- **TASK INSTRUCTIONS**: In the entries below, find the line with "O 3.155 3.699 8.021" and the line with "O 7.402 7.863 10.833". Print those two and everything between them exactly, and nothing else.
= = = =
O 4.47 0.941 7.773
Si 9.959 5.845 7.775
O 0.477 1.61 7.916
O 0.916 9.347 7.909
Si 10.395 0.1 8.17
O 4.059 3.789 8.197
Si 6.963 6.134 8.237
O 6.933 4.547 8.527
Si 5.059 10.08 8.469
O 8.03 2.126 8.608
O 6.671 10.283 8.636
O 1.39 3.783 9.16
Si 7.137 3.227 9.397
O 10.188 5.662 9.428
O 6.877 7.101 9.532
O 5.732 2.496 9.702
Si 4.264 3.189 9.66
O 10.167 0.114 9.752
O 4.361 9.726 9.884
Si 0.55 4.554 10.341
O 3.304 2.07 10.361
O 4.333 4.491 10.649
O 8.901 8.54 10.554
O 7.694 3.775 10.8
Si 7.428 7.978 10.76
O 6.543 9.26 11.124
Si 9.83 9.782 11.073
O 10.344 3.419 11.255
O 1.53 5.386 11.357
Si 5.019 9.673 11.381
O 0.612 9.072 11.756
Si 3.531 1.594 11.911
O 4.97 0.704 12.023
O 9.248 0.334 12.132
O 7.292 7.026 12.091
Si 4.426 4.379 12.252
Si 7.41 3.876 12.377
O 4.396 8.726 12.513
Sc 9.76 2.125 12.62
O 2.46 0.715 12.656
O 3.882 2.947 12.742
O 5.962 4.502 12.749
O 9.85 7.056 12.813
Si 1.956 5.749 12.882
O 7.673 2.423 13.005
O 8.506 4.864 13.039
O 3.587 5.511 13.02
Si 0.5 8.17 13.088
Si 8.422 6.474 13.162
O 1.877 7.331 13.195
Sc 5.758 7.869 13.897
O 1.141 4.921 13.997
Sc 6.525 0.986 14.114
O 6.655 9.579 14.07
Sc 3.537 10.144 14.114
O 7.767 6.935 14.532
O 0.219 8.931 14.453
O 10.143 2.321 14.662
O 4.705 1.042 15.017
O 4.436 8.622 15.228
O 5.498 6.288 15.462
O 2.313 10.421 15.617
O 7.798 1.368 15.65
Hf 0.627 4.011 15.683
Te 4.855 4.383 15.814
Si 9.338 1.651 15.962
O 2.315 3.151 16.008
Hf 0.841 9.186 16.33
O 9.184 5.203 16.384
Hf 7.564 6.361 16.507
O 7.98 8.518 16.642
O 10.031 0.353 16.698
Sc 3.998 7.388 16.715
O 1.972 7.545 16.691
Sc 3.359 1.249 16.76
O 6.532 4.46 16.794
Te 6.402 9.612 16.786
O 3.634 5.345 16.882
O 9.84 2.765 17.082
O 4.532 3.044 17.401
O 1.016 4.925 17.555
O 5.795 8.005 17.719
O 10.332 8.145 17.873
O 1.637 10.083 18.067
O 2.069 2.002 18.184
O 4.539 0.085 18.267
Hf 2.652 3.923 18.282
Hf 9.454 4.681 18.443
O 8.231 6.573 18.393
O 7.318 10.274 18.352
Hf 0.256 1.166 18.612
Hf 1.479 6.998 18.697
O 3.46 8.012 18.692
Hf 5.988 3.86 18.789
Hf 8.659 8.558 18.829
O 5.473 5.707 19.069
O 7.811 4.178 19.286
O 2.839 5.668 19.521
O 9.898 2.734 19.575
Hf 2.761 9.698 19.614
O 10.482 5.9 19.725
O 9.608 10.232 19.656
Hf 5.917 0.258 19.839
O 6.357 2.144 19.892
Hf 5.161 7.378 19.966
O 1.654 3.625 20.092
O 4.372 3.518 20.199
O 1.284 8.396 20.246
O 6.612 8.819 20.39
O 1.308 0.826 20.502
O 4.005 0.414 20.757
O 9.114 7.963 20.838
O 3.774 8.214 21.228
Hf 2.921 4.557 21.34
Hf 0.249 2.799 21.368
Hf 10.286 9.747 21.591
Hf 10.369 6.383 21.717
O 6.11 6.639 21.701
Hf 5.586 2.781 21.794
O 6.418 0.708 21.866
O 1.874 6.078 22.011
Hf 2.777 0.987 22.246
O 9.967 4.412 22.292
Hf 7.64 8.03 22.328
O 9.926 1.244 22.389
O 2.025 2.915 22.418
O 4.659 4.539 22.52
O 1.492 10.042 22.55
O 7.447 3.119 22.584
O 0.405 7.953 22.798
Hf 2.497 8.111 22.801
O 8.582 9.709 22.945
O 8.703 6.452 23.034
O 4.494 1.729 23.07
Hf 8.215 1.368 23.504
Hf 5.301 6.252 23.543
O 3.614 9.843 23.502
Hf 5.533 10.294 23.483
Hf 8.339 4.495 23.719
O 6.099 8.323 23.654
O 3.547 6.983 24.046
O 6.685 5.253 24.517
O 8.938 2.839 24.623
O 6.773 0.676 24.674

A slab (Hf24O109Sc6Si24Te2), relaxed in r2SCAN:
165
Lattice="10.5 0 0 0 10.5 0 0 0 29" pbc="T T F"
O 0.985 2.749 5.178
O 1.237 5.369 5.305
O 4.037 5.784 5.376
O 2.299 7.861 5.53
O 2.121 0.061 5.552
O 10.129 0.573 5.553
O 9.185 4.072 5.761
Si 1.067 1.28 5.888
O 7.373 2.01 5.94
Si 0.334 4.105 5.875
O 6.572 4.59 5.864
Si 2.515 6.272 5.853
O 6.233 7.219 5.924
O 8.583 8.67 5.858
Si 5.492 5.781 6.19
Si 7.741 3.559 6.392
Si 1.964 9.177 6.427
O 6.373 9.893 6.397
Si 9.562 9.841 6.466
Si 7.108 8.425 6.556
Si 7.122 0.737 6.955
O 0.416 9.106 6.977
O 8.574 0.166 7.482
O 1.441 1.63 7.456
O 0.587 4.054 7.476
O 2.531 6.176 7.471
O 5.068 5.57 7.75
O 2.905 9.26 7.753
O 7.752 3.458 8.047
O 3.155 3.699 8.021
O 7.347 8.009 8.116
O 6.284 1.317 8.212
Si 1.657 3.068 8.193
Si 3.575 5.255 8.305
Si 7.064 2.448 9.075
Si 2.91 8.874 9.34
O 8.715 6.097 9.392
Si 8.188 7.658 9.419
O 4.218 7.911 9.5
O 9.501 8.598 9.543
O 1.522 8.113 9.688
O 8.17 1.559 9.842
O 1.467 2.847 9.778
O 3.393 5.53 9.9
O 6.3 3.447 10.08
Si 4.16 6.751 10.649
Si 0.185 8.186 10.573
O 3.015 9.837 10.703
Si 9.339 5.58 10.815
O 7.402 7.863 10.833
O 10.085 4.177 10.874
Si 0.618 2.958 11.146
O 5.558 6.158 11.116
O 10.42 6.724 11.236
O 5.609 1.473 11.4
Si 8.627 1.466 11.371
O 10.241 1.594 11.351
Si 6.294 2.957 11.631
O 8.085 5.539 11.847
Si 6.908 6.661 11.831
O 0.19 9.226 11.827
O 3.436 7.497 11.929
O 8.384 0.037 12.099
O 7.841 2.664 12.128
Si 3.408 9.121 12.163
O 1.417 2.961 12.541
O 4.889 9.702 12.531
O 5.492 3.892 12.617
Si 5.068 0.807 12.763
Si 9.572 9.763 12.89
O 3.671 1.549 13.17
O 6.608 7.078 13.347
Sc 1.715 1.055 13.435
O 2.493 9.536 13.451
O 8.88 8.521 13.689
O 6.139 1.248 13.874
O 10.309 0.232 13.973
Sc 4.257 3.494 14.035
Te 7.141 8.517 14.541
O 2.396 4.116 14.739
Te 0.516 4.506 14.784
O 4.736 5.033 15.252
O 1.969 0.958 15.422
O 1.022 6.084 15.646
O 4.69 10.21 15.629
Hf 2.911 9.475 15.734
O 7.919 10.368 15.683
Hf 6.142 1.006 15.841
O 4.442 2.479 15.91
O 7.731 7.442 15.904
Sc 3.067 5.846 16.041
Sc 9.863 0.04 16.058
O 3.821 7.671 16.069
O 0.459 3.27 16.188
O 0.756 9.047 16.372
O 7.114 2.821 16.452
Hf 2.465 2.575 16.664
Sc 5.475 4.085 16.826
O 3.277 4.359 17.565
O 9.428 1.141 17.816
O 6.023 6 17.817
O 3.114 9.409 17.756
O 6.241 0.808 17.921
O 9.669 6.33 17.917
Sc 7.811 7.414 17.914
O 2.438 6.741 18.045
Hf 0.568 7.84 17.982
O 2.508 1.464 18.138
Hf 7.672 2.237 18.297
Hf 4.37 7.783 18.271
O 9.213 8.89 18.308
O 6.234 8.618 18.387
O 5.839 3.395 18.751
O 0.893 4.042 19.158
O 8.225 3.879 19.328
Hf 2.45 5.211 19.403
O 0.968 9.197 19.389
Hf 2.634 0.008 19.489
Hf 9.785 5.131 19.524
Hf 9.801 10.49 19.497
Hf 6.309 5.094 19.584
Hf 5.874 10.268 19.591
O 4.403 6.149 19.884
O 4.225 8.996 19.868
O 7.844 0.86 19.975
O 7.886 6.409 19.955
O 0.874 6.462 20.025
O 4.394 1.045 20.057
O 0.861 1.089 20.086
O 2.621 5.158 21.661
O 6.13 5.163 21.657
O 9.628 5.162 21.663
O 2.623 10.406 21.659
O 6.132 10.409 21.657
O 9.633 10.409 21.653
O 6.128 2.434 21.849
O 6.135 7.686 21.848
O 2.626 2.43 21.859
O 9.627 2.436 21.851
O 2.636 7.683 21.856
O 9.638 7.684 21.856
Hf 0.875 1.316 22.142
Hf 4.378 1.318 22.144
Hf 7.88 1.318 22.138
Hf 0.885 6.566 22.149
Hf 4.385 6.569 22.143
Hf 7.884 6.569 22.143
Hf 2.627 3.901 23.244
Hf 6.13 3.903 23.238
Hf 9.627 3.902 23.244
Hf 2.636 9.152 23.244
Hf 6.138 9.151 23.239
Hf 9.638 9.154 23.24
O 0.879 5.191 23.621
O 4.377 5.193 23.61
O 7.876 5.194 23.616
O 0.879 10.44 23.614
O 4.381 10.443 23.613
O 7.889 10.443 23.608
O 0.873 2.749 23.671
O 4.381 2.753 23.669
O 7.877 2.752 23.667
O 0.889 7.999 23.676
O 4.391 8.001 23.671
O 7.884 8.002 23.669

A slab (Hf24O109Sc6Si24Te2), relaxed in r2SCAN:
165
Lattice="10.5 0 0 0 10.5 0 0 0 29" pbc="T T F"
O 3.092 10.142 5.345
O 5.09 1.649 5.362
O 2.459 2.173 5.378
O 7.808 2.2 5.627
O 2.63 7.328 5.652
Si 3.602 1.123 5.848
O 10.441 2.784 5.942
O 6.095 4.151 5.889
O 2.141 4.635 6.035
O 9.418 0.23 6.106
Si 6.279 2.517 6.079
O 0.182 6.115 6.098
Si 3.26 8.761 6.195
Si 1.507 3.139 6.274
Si 9.194 1.832 6.404
Si 1.749 6.162 6.428
O 4.846 8.746 6.419
O 8.343 5.433 6.535
O 9.32 8.074 6.662
O 6.265 6.781 6.834
Si 6.777 5.261 6.879
Si 9.443 6.507 7.034
O 7.219 9.412 6.957
Si 8.832 9.543 7.058
Si 6.088 8.315 7.325
O 3.617 1.126 7.478
O 6.202 2.205 7.678
O 2.619 8.9 7.673
O 1.699 2.822 7.869
O 8.988 1.961 8.028
O 1.749 6.509 8.035
O 6.53 4.688 8.379
Si 3.077 2.262 8.505
O 4.138 3.494 8.606
O 9.324 9.931 8.557
O 9.465 6.393 8.665
Si 2.61 7.685 8.747
Si 5.746 3.326 8.756
O 5.972 8.357 8.957
O 3.969 6.852 9.061
Si 9.425 1.003 9.271
O 0.134 1.952 9.918
O 9.372 4.24 9.938
O 2.928 1.6 9.953
Si 8.973 5.806 10.05
O 1.83 7.981 10.148
O 6.072 2.727 10.186
O 1.703 4.281 10.197
O 7.431 6.283 10.193
Si 6.406 7.541 10.295
Si 0.282 3.534 10.415
Sc 3.414 5.359 10.474
O 8.446 0.921 10.588
O 5.233 6.961 11.24
O 7.137 8.695 11.19
O 1.041 10.274 11.235
O 9.761 6.414 11.309
Si 1.579 8.803 11.518
Hf 2.732 0.832 11.727
Si 5.549 2.556 11.711
O 4.616 3.897 11.932
O 0.048 3.604 12.041
Si 8.213 1.24 12.136
O 4.674 1.263 12.088
O 3.072 9.207 12.169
= = = =
- **RESULT OF THIS EXERCISE**:
O 3.155 3.699 8.021
O 7.347 8.009 8.116
O 6.284 1.317 8.212
Si 1.657 3.068 8.193
Si 3.575 5.255 8.305
Si 7.064 2.448 9.075
Si 2.91 8.874 9.34
O 8.715 6.097 9.392
Si 8.188 7.658 9.419
O 4.218 7.911 9.5
O 9.501 8.598 9.543
O 1.522 8.113 9.688
O 8.17 1.559 9.842
O 1.467 2.847 9.778
O 3.393 5.53 9.9
O 6.3 3.447 10.08
Si 4.16 6.751 10.649
Si 0.185 8.186 10.573
O 3.015 9.837 10.703
Si 9.339 5.58 10.815
O 7.402 7.863 10.833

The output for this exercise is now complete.